** Instructions to follow **
Every line below should be given again without alteration.

** Data extract **
Simulation summary

r2SCAN+rVV10 predicts that LiReMn$_{2}$H$_{6}$ (R$\bar{3}$) has a mean atomic volume of 8 Å³ per atom.
r²SCAN predicts that ordered Zr$_{0.2}$Ti$_{0.8}$N (I4/m) has a magnetic moment of 0.0 μB per atom.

** Completed task **
Simulation summary

r2SCAN+rVV10 predicts that LiReMn$_{2}$H$_{6}$ (R$\bar{3}$) has a mean atomic volume of 8 Å³ per atom.
r²SCAN predicts that ordered Zr$_{0.2}$Ti$_{0.8}$N (I4/m) has a magnetic moment of 0.0 μB per atom.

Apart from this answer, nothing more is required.